Directions for this task: Note each line in the data holding the string "Pnma" and report it.

Records supplied:
=======
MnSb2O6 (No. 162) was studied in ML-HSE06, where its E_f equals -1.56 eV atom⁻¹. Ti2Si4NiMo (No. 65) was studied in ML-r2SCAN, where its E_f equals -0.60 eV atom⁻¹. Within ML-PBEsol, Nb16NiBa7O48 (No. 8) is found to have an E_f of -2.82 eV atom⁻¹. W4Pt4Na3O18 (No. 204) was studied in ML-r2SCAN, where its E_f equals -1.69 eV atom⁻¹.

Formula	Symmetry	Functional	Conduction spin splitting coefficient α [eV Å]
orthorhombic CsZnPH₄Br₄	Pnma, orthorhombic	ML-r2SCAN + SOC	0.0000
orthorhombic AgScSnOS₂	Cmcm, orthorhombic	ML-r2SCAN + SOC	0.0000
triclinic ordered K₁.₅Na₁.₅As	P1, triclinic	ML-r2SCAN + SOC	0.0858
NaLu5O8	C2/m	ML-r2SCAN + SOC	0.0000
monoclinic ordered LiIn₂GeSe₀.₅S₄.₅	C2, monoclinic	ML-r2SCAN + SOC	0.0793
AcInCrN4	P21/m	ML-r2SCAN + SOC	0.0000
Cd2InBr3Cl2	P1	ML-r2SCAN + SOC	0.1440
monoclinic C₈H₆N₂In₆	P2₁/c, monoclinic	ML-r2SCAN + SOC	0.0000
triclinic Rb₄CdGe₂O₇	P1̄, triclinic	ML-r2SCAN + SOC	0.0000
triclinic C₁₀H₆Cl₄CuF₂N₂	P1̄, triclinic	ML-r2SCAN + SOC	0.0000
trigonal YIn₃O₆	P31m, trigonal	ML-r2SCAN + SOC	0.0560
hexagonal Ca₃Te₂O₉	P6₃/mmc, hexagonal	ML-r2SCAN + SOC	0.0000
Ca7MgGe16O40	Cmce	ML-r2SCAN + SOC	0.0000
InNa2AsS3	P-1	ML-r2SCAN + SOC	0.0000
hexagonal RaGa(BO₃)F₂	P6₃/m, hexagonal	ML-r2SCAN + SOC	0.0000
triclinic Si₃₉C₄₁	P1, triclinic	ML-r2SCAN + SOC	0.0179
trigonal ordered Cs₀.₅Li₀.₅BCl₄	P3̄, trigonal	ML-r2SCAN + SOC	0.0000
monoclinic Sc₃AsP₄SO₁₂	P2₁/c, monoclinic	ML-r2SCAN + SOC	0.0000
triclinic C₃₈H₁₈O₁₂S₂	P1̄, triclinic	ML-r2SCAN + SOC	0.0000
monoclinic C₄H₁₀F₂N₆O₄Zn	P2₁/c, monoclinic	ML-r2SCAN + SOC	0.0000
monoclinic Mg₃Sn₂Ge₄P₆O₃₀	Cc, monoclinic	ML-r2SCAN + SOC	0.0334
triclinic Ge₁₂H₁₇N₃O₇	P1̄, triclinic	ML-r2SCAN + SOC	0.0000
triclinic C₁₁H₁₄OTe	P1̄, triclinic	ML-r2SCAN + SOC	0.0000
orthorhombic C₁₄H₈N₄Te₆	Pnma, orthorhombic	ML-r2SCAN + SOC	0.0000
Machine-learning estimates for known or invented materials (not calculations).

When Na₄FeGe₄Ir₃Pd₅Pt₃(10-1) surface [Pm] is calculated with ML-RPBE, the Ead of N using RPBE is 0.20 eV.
=======
Solution for this problem:
orthorhombic CsZnPH₄Br₄	Pnma, orthorhombic	ML-r2SCAN + SOC	0.0000
orthorhombic C₁₄H₈N₄Te₆	Pnma, orthorhombic	ML-r2SCAN + SOC	0.0000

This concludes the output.